▶ **Exercise brief**
Print the whole listing, unchanged.

▶ **Data segment**
=======

# Optical properties: AlAg10B5Se6S8, polymorph F2

The nominal charges in AlAg10B5Se6S8 are Al +3, Ag +1, B +3, Se -2 and S -2.

Optical properties of AlAg10B5Se6S8 in polymorph F2
Structure: F2-1 (P1), 60 atoms, standing for 94% of the weight at 300 K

=======

▶ **Response box**
# Optical properties: AlAg10B5Se6S8, polymorph F2

The nominal charges in AlAg10B5Se6S8 are Al +3, Ag +1, B +3, Se -2 and S -2.

Optical properties of AlAg10B5Se6S8 in polymorph F2
Structure: F2-1 (P1), 60 atoms, standing for 94% of the weight at 300 K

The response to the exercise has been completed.